#### WHAT NEEDS TO BE DONE
Would you output the entries below only from the line containing "Y 3.422 2.142 19.476" through the line containing "Ir 4.069 6.134 14.161", exactly as they stand and with both ends included?
___ EXTRACTED DATA
Relaxed surfaces of YInIrCu (F-43m)

Miller indices refer to the conventional cell with roughly a = 6.6 Å. A slab's termination, or an adsorbate's site, needn't be the most stable one. Unless it was free, the lattice is the bulk crystal's, which may come from another functional.

A (110) slab (14 Cu, 14 In, 14 Ir and 14 Y atoms), relaxed in r2SCAN with the first 24 atoms held:
56
Lattice="6.6441 0 0 0 9.3962 0 0 0 29.3943" pbc="T T F"
Y 0 0 12.348
In 3.322 0 12.348
Ir 1.661 2.349 12.348
Cu 4.983 2.349 12.348
Y 0 4.698 12.348
In 3.322 4.698 12.348
Ir 1.661 7.047 12.348
Cu 4.983 7.047 12.348
Cu 1.661 0 14.697
Ir 4.983 0 14.697
In 0 2.349 14.697
Y 3.322 2.349 14.697
Cu 1.661 4.698 14.697
Ir 4.983 4.698 14.697
In 0 7.047 14.697
Y 3.322 7.047 14.697
Y 0 0 17.046
In 3.322 0 17.046
Ir 1.661 2.349 17.046
Cu 4.983 2.349 17.046
Y 0 4.698 17.046
In 3.322 4.698 17.046
Ir 1.661 7.047 17.046
Cu 4.983 7.047 17.046
Cu 3.995 7.291 7.015
Y 6.356 5.374 7.24
In 2.991 0.414 7.546
In 3.069 4.669 7.474
Y 6.369 9.342 7.647
Ir 1.25 2.602 7.857
Cu 5.203 2.77 7.868
Ir 1.645 7.268 7.878
Cu 1.182 4.74 9.52
Ir 5.191 4.638 9.784
Y 3.163 2.508 9.934
Y 3.422 6.842 9.919
Ir 4.765 0.033 9.964
Cu 1.851 9.216 9.997
In 6.569 2.188 10.133
In 6.621 7.131 10.067
In 6.62 2.433 19.325
In 6.565 6.886 19.262
Cu 1.847 4.517 19.397
Ir 4.761 4.73 19.433
Y 3.422 2.142 19.476
Y 3.162 7.207 19.463
Ir 5.19 9.336 19.613
Cu 1.183 0.042 19.876
Ir 1.642 2.569 21.514
Ir 1.247 7.3 21.537
Cu 5.203 7.473 21.531
Y 6.364 4.646 21.747
In 2.985 5.114 21.851
In 3.063 9.367 21.927
Y 6.351 0.683 22.153
Cu 3.992 2.6 22.376

A (111) slab (4 Cu, 4 In, 4 Ir and 4 Y atoms), relaxed in r2SCAN with the first 6 atoms held:
16
Lattice="4.6981 0 0 -2.349 4.0687 0 0 0 29.6849" pbc="T T F"
In 2.349 1.356 12.445
Ir 0 0 13.404
Y 0 2.712 14.363
Cu 2.349 1.356 15.322
In 0 0 16.281
Ir 0 2.712 17.24
Cu 0 0 7.996
In 0 2.712 8.616
Ir 2.349 1.356 9.431
Y 0 0 10.584
Cu 0 2.712 11.551
Y 2.349 1.356 18.192
Cu 0 0 19.236
In 0 2.712 20.186
Ir 2.349 1.356 20.976
Y 0 0 22.06

A (311) slab (14 Cu, 14 In, 14 Ir and 14 Y atoms), relaxed in r2SCAN with the first 22 atoms held:
56
Lattice="8.1373 0 0 2.7124 8.9962 0 0 0 29.3229" pbc="T T F"
Ir 6.781 2.862 12.157
Ir 8.137 7.36 12.157
In 4.069 3.68 12.658
In 5.425 8.178 12.658
Cu 0 0 13.159
Cu 1.356 4.498 13.159
Y 5.425 0.818 13.66
Y 6.781 5.316 13.66
Ir 2.712 1.636 14.161
Ir 4.069 6.134 14.161
In 8.137 2.453 14.661
In 9.494 6.952 14.661
Cu 5.425 3.271 15.162
Cu 6.781 7.769 15.162
Y 2.712 4.089 15.663
Y 4.069 8.587 15.663
Ir 6.781 0.409 16.164
Ir 8.137 4.907 16.164
In 4.069 1.227 16.665
In 5.425 5.725 16.665
Cu 1.356 2.045 17.166
Cu 2.712 6.543 17.166
Y 6.901 7.746 7.902
Y 8.099 0.178 7.957
In 2.866 1.747 8.494
Ir 6.939 5.227 8.487
Cu 9.518 5.771 8.507
Ir 5.493 0.857 8.565
Cu 8.766 3.386 8.564
In 4.208 6.001 8.571
Y 5.485 3.288 9.759
Ir 4.414 8.489 9.935
Ir 2.687 4.119 9.997
Cu 6.192 6.628 10.537
Cu 4.182 0.059 10.581
In 6.906 0.359 10.799
In 8.219 4.894 10.824
Y 1.491 1.979 11.479
Y 2.845 6.522 11.516
Y 6.696 2.807 17.72
Y 8.156 7.453 17.7
Ir 5.391 8.079 18.13
Ir 3.989 3.74 18.218
In 0.057 0.002 18.515
In 9.399 4.541 18.583
Cu 6.668 5.381 19.125
Y 2.81 1.398 19.709
Y 4.083 6.334 19.947
Ir 8.159 2.435 20.123
Ir 9.499 7.024 20.138
Cu 6.094 0.667 20.284
In 5.47 3.295 20.631
Cu 2.781 3.977 20.609
In 6.932 7.699 20.71
Cu 0.122 0.006 21.075
Y 8.339 4.837 21.494

A (210) slab (14 Cu, 14 In, 14 Ir and 14 Y atoms), relaxed in r2SCAN with the first 20 atoms held:
56
Lattice="6.6441 0 0 0 14.8567 0 0 0 25.6997" pbc="T T F"
Y 0 5.943 11.364
In 3.322 5.943 11.364
In 0 13.371 11.364
Y 3.322 13.371 11.364
Cu 1.661 3.714 12.107
Ir 4.983 3.714 12.107
Ir 1.661 11.142 12.107
Cu 4.983 11.142 12.107
Y 0 1.486 12.85
In 3.322 1.486 12.85
In 0 8.914 12.85
Y 3.322 8.914 12.85
Ir 1.661 6.685 13.593
Cu 4.983 6.685 13.593
Cu 1.661 14.114 13.593
Ir 4.983 14.114 13.593
In 0 4.457 14.335
Y 3.322 4.457 14.335
Y 0 11.885 14.335
In 3.322 11.885 14.335
Cu 1.08 3.278 7.694
Ir 5.388 2.176 7.962
Cu 5.906 4.788 8.188
In 3.581 0.166 8.293
Y 3.696 6.877 8.382
In 0.163 7.474 8.491
Y 0.251 14.807 8.474
Cu 2.493 12.619 8.695
Ir 1.636 5.289 9.166
Ir 4.989 12.747 9.316
Y 3.472 3.193 9.627
In 3.437 10.419 9.811
Y 0.101 10.538 9.758
In 0.121 2.905 10.098
Cu 2.02 8.153 10.29
Ir 4.904 8.24 10.535
Ir 1.893 0.838 10.608
Cu 4.86 0.87 10.586
Ir 1.893 2.134 15.092
Cu 4.86 2.102 15.113
Ir 4.904 9.588 15.164
Cu 2.02 9.675 15.409
In 0.121 0.066 15.602
Y 0.101 7.29 15.942
In 3.437 7.409 15.888
Y 3.472 14.635 16.073
Ir 4.989 5.081 16.383
Ir 1.636 12.539 16.533
Cu 2.493 5.209 17.005
Y 0.251 3.021 17.225
In 0.163 10.354 17.208
Y 3.696 10.951 17.317
In 3.581 2.806 17.406
Cu 5.906 13.04 17.512
Ir 5.388 0.795 17.738
Cu 1.08 14.55 18.006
______
#### RESPONSE AREA
Y 3.422 2.142 19.476
Y 3.162 7.207 19.463
Ir 5.19 9.336 19.613
Cu 1.183 0.042 19.876
Ir 1.642 2.569 21.514
Ir 1.247 7.3 21.537
Cu 5.203 7.473 21.531
Y 6.364 4.646 21.747
In 2.985 5.114 21.851
In 3.063 9.367 21.927
Y 6.351 0.683 22.153
Cu 3.992 2.6 22.376

A (111) slab (4 Cu, 4 In, 4 Ir and 4 Y atoms), relaxed in r2SCAN with the first 6 atoms held:
16
Lattice="4.6981 0 0 -2.349 4.0687 0 0 0 29.6849" pbc="T T F"
In 2.349 1.356 12.445
Ir 0 0 13.404
Y 0 2.712 14.363
Cu 2.349 1.356 15.322
In 0 0 16.281
Ir 0 2.712 17.24
Cu 0 0 7.996
In 0 2.712 8.616
Ir 2.349 1.356 9.431
Y 0 0 10.584
Cu 0 2.712 11.551
Y 2.349 1.356 18.192
Cu 0 0 19.236
In 0 2.712 20.186
Ir 2.349 1.356 20.976
Y 0 0 22.06

A (311) slab (14 Cu, 14 In, 14 Ir and 14 Y atoms), relaxed in r2SCAN with the first 22 atoms held:
56
Lattice="8.1373 0 0 2.7124 8.9962 0 0 0 29.3229" pbc="T T F"
Ir 6.781 2.862 12.157
Ir 8.137 7.36 12.157
In 4.069 3.68 12.658
In 5.425 8.178 12.658
Cu 0 0 13.159
Cu 1.356 4.498 13.159
Y 5.425 0.818 13.66
Y 6.781 5.316 13.66
Ir 2.712 1.636 14.161
Ir 4.069 6.134 14.161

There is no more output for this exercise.